■ YOUR INSTRUCTIONS ■
Report how many lines below contain the word "first". Give only the number.

================================

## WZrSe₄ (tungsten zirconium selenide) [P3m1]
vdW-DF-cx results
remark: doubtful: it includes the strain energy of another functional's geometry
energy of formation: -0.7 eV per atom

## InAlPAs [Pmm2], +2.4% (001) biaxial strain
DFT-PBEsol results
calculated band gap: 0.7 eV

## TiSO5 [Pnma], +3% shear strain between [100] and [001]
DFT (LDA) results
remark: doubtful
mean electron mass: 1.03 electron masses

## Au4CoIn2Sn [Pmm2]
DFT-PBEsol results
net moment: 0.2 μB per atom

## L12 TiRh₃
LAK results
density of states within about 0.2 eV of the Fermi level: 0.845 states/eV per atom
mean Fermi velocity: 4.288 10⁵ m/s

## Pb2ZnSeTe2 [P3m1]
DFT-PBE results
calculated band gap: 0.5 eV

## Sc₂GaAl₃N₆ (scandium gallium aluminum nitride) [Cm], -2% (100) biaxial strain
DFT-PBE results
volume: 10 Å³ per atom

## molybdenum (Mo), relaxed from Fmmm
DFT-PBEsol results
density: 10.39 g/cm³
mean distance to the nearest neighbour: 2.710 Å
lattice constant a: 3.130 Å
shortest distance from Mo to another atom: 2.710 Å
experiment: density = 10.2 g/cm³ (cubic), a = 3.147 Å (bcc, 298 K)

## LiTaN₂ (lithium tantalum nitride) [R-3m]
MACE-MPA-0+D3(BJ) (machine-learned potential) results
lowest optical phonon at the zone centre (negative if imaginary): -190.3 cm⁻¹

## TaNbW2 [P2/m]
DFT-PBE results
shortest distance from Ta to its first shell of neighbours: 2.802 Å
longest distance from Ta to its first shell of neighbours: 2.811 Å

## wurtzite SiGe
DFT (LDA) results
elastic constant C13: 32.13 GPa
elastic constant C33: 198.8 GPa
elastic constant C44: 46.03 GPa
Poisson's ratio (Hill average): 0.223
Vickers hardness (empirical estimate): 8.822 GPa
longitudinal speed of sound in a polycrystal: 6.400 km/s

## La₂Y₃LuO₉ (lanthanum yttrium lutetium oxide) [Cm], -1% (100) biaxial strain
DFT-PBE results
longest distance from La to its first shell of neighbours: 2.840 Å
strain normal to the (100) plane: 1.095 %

================================

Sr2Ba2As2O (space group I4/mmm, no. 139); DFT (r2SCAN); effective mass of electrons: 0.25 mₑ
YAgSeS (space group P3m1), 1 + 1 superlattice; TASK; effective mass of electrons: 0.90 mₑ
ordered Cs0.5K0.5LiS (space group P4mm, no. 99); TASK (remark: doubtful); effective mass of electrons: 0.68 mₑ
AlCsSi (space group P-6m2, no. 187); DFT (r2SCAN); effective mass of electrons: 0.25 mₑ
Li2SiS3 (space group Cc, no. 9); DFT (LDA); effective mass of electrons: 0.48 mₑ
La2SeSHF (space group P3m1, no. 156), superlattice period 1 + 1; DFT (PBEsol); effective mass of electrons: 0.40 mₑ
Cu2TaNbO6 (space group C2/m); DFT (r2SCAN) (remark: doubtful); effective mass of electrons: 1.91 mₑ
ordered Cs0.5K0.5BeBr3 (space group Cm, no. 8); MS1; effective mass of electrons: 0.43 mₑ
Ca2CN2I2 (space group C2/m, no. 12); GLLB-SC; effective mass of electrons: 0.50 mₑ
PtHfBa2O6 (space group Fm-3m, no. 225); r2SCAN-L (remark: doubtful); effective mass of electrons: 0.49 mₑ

================================

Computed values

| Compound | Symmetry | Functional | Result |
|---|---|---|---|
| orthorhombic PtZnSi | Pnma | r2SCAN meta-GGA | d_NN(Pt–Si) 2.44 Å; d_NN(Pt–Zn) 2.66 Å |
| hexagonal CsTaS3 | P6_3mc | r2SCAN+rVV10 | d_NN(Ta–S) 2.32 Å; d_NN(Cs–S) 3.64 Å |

================================

■ RESULT OF THE TASK ■
3